- [EXERCISE REQUIREMENTS] Using the listing below, copy exactly the lines from the one containing "Calculations on Zn2Si2AsP3" to the one containing "Calculations on NaZnPO4", both lines included, and no others.
DATA SHOWN section start
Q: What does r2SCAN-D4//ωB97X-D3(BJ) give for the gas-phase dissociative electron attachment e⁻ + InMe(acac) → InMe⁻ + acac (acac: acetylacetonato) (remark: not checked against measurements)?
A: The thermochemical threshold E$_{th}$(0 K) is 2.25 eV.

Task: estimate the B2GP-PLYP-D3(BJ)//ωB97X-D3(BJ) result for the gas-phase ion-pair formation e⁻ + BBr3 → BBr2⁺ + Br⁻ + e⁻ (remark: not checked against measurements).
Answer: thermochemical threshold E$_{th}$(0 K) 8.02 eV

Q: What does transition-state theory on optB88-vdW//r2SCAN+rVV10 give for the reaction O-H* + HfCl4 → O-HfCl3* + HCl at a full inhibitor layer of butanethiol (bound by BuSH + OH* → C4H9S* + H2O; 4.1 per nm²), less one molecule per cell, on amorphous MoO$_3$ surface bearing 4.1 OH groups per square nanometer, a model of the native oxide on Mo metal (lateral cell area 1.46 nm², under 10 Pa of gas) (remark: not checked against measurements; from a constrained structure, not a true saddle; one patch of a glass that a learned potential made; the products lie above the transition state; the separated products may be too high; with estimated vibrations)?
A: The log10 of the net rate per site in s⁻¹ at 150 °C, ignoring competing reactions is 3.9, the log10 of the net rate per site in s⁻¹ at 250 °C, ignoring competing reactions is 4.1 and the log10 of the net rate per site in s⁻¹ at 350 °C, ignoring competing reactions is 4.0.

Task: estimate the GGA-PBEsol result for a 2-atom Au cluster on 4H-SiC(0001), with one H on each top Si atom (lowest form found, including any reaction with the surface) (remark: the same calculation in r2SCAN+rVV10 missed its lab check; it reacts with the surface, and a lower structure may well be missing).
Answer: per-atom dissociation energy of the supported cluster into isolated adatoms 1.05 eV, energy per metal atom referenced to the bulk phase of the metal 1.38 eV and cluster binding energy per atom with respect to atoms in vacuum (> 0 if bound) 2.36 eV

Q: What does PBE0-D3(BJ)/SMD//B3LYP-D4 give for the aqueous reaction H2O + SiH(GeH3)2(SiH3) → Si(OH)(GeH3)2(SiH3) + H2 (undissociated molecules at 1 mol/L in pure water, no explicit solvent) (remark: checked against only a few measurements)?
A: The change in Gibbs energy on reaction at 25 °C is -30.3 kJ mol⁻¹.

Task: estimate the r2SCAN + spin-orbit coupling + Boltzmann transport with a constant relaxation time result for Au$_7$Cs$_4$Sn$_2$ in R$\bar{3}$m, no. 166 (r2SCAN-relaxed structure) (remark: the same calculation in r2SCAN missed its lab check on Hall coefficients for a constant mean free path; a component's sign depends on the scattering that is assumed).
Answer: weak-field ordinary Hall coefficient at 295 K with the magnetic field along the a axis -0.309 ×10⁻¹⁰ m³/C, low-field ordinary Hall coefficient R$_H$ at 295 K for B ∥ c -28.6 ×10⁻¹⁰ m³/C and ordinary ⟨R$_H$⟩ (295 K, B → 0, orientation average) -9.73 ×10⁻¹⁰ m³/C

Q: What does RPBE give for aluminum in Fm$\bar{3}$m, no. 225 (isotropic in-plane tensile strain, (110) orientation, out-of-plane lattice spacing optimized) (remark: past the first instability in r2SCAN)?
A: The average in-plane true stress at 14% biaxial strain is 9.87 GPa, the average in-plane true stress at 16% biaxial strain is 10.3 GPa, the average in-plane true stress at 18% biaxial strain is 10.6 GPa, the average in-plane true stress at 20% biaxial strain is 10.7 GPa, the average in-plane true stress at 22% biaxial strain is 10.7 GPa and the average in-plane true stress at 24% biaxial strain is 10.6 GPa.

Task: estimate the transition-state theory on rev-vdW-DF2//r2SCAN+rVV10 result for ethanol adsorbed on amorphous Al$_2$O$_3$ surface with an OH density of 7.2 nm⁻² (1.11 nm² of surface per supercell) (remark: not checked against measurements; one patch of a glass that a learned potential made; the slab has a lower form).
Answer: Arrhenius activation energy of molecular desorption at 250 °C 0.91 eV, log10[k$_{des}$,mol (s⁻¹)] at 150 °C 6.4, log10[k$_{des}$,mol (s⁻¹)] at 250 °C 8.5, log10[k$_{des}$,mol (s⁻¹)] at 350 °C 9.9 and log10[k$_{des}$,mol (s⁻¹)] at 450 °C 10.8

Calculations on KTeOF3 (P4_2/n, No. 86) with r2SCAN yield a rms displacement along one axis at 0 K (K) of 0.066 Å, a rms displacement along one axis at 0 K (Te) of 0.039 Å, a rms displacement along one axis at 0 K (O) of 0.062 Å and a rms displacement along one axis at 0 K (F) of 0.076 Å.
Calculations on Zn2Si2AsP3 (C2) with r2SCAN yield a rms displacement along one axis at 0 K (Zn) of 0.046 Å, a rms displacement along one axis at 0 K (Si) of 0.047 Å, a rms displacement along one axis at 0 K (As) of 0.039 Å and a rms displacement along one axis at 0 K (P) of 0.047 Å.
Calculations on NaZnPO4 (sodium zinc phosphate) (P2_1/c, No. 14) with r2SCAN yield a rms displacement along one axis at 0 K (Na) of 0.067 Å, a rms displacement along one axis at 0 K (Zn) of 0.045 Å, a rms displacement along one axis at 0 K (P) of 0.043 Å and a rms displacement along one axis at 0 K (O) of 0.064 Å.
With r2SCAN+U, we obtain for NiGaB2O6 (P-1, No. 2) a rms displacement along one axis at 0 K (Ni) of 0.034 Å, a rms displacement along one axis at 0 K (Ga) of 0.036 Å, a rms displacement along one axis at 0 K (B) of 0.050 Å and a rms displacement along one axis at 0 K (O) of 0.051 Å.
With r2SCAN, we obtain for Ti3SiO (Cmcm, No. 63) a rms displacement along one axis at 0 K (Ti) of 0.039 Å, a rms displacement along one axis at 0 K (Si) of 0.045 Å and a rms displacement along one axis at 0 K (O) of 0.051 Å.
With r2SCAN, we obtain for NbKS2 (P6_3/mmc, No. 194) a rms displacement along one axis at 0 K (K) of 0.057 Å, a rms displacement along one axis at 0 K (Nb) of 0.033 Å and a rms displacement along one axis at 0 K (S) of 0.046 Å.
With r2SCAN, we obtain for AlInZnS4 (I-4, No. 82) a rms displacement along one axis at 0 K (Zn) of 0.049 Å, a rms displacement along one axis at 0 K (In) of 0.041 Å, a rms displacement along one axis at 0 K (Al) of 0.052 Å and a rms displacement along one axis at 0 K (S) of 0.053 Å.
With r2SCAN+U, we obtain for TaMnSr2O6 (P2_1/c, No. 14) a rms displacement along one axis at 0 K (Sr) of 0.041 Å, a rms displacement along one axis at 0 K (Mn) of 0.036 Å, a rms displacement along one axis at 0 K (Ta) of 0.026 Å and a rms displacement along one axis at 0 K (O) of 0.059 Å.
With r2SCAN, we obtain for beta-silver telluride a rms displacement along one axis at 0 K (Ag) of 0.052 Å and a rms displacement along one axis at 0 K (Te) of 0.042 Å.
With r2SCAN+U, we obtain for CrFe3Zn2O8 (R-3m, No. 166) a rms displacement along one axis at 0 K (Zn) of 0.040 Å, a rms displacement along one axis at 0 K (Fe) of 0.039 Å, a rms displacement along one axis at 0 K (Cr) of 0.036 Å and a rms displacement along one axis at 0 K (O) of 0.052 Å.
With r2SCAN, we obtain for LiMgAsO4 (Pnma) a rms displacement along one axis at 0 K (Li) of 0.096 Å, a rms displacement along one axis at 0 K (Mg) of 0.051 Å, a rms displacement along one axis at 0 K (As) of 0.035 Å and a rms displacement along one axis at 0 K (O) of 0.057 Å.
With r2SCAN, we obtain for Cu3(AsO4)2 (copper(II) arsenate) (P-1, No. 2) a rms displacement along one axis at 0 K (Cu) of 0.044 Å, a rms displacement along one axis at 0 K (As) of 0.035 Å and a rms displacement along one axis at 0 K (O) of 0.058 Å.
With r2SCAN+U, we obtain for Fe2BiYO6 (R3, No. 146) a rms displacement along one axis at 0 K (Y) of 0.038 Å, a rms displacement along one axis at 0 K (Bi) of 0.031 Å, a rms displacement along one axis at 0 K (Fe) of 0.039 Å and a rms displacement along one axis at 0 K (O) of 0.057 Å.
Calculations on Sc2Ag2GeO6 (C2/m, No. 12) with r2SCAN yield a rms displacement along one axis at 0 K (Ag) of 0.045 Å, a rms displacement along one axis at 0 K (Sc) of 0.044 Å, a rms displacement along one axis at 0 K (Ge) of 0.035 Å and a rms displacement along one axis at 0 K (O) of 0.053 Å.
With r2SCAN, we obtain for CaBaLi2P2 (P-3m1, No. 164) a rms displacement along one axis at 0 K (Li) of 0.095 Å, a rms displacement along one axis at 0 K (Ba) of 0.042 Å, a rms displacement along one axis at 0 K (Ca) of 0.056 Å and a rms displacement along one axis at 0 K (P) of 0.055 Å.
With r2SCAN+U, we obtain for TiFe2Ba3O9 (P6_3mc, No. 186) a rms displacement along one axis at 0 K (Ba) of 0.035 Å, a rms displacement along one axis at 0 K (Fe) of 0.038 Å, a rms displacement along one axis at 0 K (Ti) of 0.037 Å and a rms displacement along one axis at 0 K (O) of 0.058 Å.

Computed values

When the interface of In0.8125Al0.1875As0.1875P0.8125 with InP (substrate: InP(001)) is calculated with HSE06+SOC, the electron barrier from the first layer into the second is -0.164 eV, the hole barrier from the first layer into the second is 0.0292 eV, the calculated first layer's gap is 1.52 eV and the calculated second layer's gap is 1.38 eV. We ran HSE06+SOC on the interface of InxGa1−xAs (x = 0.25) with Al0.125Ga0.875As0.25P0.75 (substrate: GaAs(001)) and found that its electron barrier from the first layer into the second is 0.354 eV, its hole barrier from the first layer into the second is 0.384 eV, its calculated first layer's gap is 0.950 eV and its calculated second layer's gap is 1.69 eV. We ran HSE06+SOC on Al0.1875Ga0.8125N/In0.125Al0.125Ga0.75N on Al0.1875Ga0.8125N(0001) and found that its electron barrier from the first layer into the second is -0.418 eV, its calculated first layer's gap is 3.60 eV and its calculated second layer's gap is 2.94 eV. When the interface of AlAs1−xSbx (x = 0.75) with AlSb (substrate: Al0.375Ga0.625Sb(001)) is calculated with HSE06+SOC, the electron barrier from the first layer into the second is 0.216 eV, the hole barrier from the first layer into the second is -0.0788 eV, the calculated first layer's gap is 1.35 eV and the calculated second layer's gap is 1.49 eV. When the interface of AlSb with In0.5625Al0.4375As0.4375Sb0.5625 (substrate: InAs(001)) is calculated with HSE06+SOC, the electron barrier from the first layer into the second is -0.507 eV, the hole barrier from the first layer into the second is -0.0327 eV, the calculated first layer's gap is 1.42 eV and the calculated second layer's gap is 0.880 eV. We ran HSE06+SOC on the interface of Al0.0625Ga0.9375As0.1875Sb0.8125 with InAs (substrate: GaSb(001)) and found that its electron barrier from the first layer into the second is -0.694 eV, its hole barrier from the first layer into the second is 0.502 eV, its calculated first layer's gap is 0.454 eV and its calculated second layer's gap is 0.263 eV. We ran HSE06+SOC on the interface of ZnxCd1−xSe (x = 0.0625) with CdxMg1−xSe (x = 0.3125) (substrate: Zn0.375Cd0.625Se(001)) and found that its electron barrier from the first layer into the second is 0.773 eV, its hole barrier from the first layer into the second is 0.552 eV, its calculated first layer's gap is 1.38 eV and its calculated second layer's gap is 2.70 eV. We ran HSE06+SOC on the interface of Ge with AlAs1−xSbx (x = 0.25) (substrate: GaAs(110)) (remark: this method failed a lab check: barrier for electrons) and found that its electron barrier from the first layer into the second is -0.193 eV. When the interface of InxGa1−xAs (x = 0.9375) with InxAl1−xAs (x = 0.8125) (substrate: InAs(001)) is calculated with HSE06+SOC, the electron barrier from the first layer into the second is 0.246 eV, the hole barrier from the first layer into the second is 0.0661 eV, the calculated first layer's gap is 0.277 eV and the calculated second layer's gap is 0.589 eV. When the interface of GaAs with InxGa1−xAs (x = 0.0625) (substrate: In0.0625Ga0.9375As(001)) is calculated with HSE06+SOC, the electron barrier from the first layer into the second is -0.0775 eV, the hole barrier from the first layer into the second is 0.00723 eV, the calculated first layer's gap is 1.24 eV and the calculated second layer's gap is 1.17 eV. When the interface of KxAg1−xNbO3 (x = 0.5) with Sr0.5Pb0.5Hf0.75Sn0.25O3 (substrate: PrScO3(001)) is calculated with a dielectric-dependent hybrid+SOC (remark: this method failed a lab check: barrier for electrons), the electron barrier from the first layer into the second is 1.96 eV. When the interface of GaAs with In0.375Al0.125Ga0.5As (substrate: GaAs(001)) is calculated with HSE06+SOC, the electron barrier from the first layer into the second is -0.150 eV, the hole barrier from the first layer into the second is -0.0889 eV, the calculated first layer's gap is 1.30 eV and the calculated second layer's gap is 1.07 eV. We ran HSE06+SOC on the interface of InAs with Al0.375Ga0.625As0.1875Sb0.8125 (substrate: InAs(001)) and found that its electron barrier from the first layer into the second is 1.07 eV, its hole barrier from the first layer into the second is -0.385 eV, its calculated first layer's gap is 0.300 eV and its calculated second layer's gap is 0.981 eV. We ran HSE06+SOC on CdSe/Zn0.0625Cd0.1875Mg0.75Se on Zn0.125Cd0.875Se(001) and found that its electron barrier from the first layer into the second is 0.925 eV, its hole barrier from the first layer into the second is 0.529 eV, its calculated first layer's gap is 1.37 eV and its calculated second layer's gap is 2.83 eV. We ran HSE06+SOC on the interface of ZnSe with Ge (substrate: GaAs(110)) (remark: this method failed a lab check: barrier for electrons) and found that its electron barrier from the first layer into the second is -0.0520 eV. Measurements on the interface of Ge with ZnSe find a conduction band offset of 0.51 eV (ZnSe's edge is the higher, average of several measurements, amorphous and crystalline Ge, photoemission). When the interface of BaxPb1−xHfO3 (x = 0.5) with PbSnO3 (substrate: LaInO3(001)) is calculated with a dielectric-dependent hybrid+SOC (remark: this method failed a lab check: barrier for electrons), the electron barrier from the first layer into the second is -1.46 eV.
DATA SHOWN section end
- [ANSWER TO THE PROBLEM]
Calculations on Zn2Si2AsP3 (C2) with r2SCAN yield a rms displacement along one axis at 0 K (Zn) of 0.046 Å, a rms displacement along one axis at 0 K (Si) of 0.047 Å, a rms displacement along one axis at 0 K (As) of 0.039 Å and a rms displacement along one axis at 0 K (P) of 0.047 Å.
Calculations on NaZnPO4 (sodium zinc phosphate) (P2_1/c, No. 14) with r2SCAN yield a rms displacement along one axis at 0 K (Na) of 0.067 Å, a rms displacement along one axis at 0 K (Zn) of 0.045 Å, a rms displacement along one axis at 0 K (P) of 0.043 Å and a rms displacement along one axis at 0 K (O) of 0.064 Å.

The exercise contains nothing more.